§ **Task requirements**
Extract all of the entries and set them down verbatim.

§ **Saved data entries**

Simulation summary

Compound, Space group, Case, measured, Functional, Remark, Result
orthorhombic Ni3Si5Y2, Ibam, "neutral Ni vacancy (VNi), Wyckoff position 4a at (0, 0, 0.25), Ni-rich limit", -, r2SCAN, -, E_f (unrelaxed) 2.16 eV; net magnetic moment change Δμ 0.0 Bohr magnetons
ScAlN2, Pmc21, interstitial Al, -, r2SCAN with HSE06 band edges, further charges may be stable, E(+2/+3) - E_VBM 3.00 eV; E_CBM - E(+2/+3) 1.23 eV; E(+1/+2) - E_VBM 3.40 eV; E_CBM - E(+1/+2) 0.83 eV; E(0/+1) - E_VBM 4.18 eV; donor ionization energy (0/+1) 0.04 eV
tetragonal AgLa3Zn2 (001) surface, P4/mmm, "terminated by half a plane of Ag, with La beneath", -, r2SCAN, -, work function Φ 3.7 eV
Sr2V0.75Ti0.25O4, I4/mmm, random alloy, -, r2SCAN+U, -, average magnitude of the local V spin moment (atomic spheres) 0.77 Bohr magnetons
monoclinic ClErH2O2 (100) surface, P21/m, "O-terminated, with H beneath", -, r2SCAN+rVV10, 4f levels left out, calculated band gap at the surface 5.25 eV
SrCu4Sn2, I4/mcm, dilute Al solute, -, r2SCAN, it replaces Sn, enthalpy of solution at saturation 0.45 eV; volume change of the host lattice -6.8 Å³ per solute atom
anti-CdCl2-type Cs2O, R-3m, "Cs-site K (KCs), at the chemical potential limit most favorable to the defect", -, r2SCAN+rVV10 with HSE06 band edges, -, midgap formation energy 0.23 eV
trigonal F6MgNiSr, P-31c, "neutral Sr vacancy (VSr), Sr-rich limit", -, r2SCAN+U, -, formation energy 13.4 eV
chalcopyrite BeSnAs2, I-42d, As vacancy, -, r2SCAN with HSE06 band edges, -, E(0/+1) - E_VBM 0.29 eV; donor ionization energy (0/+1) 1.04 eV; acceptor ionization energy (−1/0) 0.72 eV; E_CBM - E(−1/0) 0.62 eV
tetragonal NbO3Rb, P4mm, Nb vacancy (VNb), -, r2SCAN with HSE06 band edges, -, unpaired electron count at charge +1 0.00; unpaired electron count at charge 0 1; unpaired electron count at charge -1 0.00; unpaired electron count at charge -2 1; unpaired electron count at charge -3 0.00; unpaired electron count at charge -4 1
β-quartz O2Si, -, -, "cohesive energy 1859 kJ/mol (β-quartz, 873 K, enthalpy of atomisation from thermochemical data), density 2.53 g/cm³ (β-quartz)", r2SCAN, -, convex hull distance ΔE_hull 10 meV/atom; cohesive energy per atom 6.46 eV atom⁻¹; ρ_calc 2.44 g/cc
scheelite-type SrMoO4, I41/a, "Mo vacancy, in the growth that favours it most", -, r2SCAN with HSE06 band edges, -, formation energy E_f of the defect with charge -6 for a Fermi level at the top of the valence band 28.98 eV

§ **Reply**
Simulation summary

Compound, Space group, Case, measured, Functional, Remark, Result
orthorhombic Ni3Si5Y2, Ibam, "neutral Ni vacancy (VNi), Wyckoff position 4a at (0, 0, 0.25), Ni-rich limit", -, r2SCAN, -, E_f (unrelaxed) 2.16 eV; net magnetic moment change Δμ 0.0 Bohr magnetons
ScAlN2, Pmc21, interstitial Al, -, r2SCAN with HSE06 band edges, further charges may be stable, E(+2/+3) - E_VBM 3.00 eV; E_CBM - E(+2/+3) 1.23 eV; E(+1/+2) - E_VBM 3.40 eV; E_CBM - E(+1/+2) 0.83 eV; E(0/+1) - E_VBM 4.18 eV; donor ionization energy (0/+1) 0.04 eV
tetragonal AgLa3Zn2 (001) surface, P4/mmm, "terminated by half a plane of Ag, with La beneath", -, r2SCAN, -, work function Φ 3.7 eV
Sr2V0.75Ti0.25O4, I4/mmm, random alloy, -, r2SCAN+U, -, average magnitude of the local V spin moment (atomic spheres) 0.77 Bohr magnetons
monoclinic ClErH2O2 (100) surface, P21/m, "O-terminated, with H beneath", -, r2SCAN+rVV10, 4f levels left out, calculated band gap at the surface 5.25 eV
SrCu4Sn2, I4/mcm, dilute Al solute, -, r2SCAN, it replaces Sn, enthalpy of solution at saturation 0.45 eV; volume change of the host lattice -6.8 Å³ per solute atom
anti-CdCl2-type Cs2O, R-3m, "Cs-site K (KCs), at the chemical potential limit most favorable to the defect", -, r2SCAN+rVV10 with HSE06 band edges, -, midgap formation energy 0.23 eV
trigonal F6MgNiSr, P-31c, "neutral Sr vacancy (VSr), Sr-rich limit", -, r2SCAN+U, -, formation energy 13.4 eV
chalcopyrite BeSnAs2, I-42d, As vacancy, -, r2SCAN with HSE06 band edges, -, E(0/+1) - E_VBM 0.29 eV; donor ionization energy (0/+1) 1.04 eV; acceptor ionization energy (−1/0) 0.72 eV; E_CBM - E(−1/0) 0.62 eV
tetragonal NbO3Rb, P4mm, Nb vacancy (VNb), -, r2SCAN with HSE06 band edges, -, unpaired electron count at charge +1 0.00; unpaired electron count at charge 0 1; unpaired electron count at charge -1 0.00; unpaired electron count at charge -2 1; unpaired electron count at charge -3 0.00; unpaired electron count at charge -4 1
β-quartz O2Si, -, -, "cohesive energy 1859 kJ/mol (β-quartz, 873 K, enthalpy of atomisation from thermochemical data), density 2.53 g/cm³ (β-quartz)", r2SCAN, -, convex hull distance ΔE_hull 10 meV/atom; cohesive energy per atom 6.46 eV atom⁻¹; ρ_calc 2.44 g/cc
scheelite-type SrMoO4, I41/a, "Mo vacancy, in the growth that favours it most", -, r2SCAN with HSE06 band edges, -, formation energy E_f of the defect with charge -6 for a Fermi level at the top of the valence band 28.98 eV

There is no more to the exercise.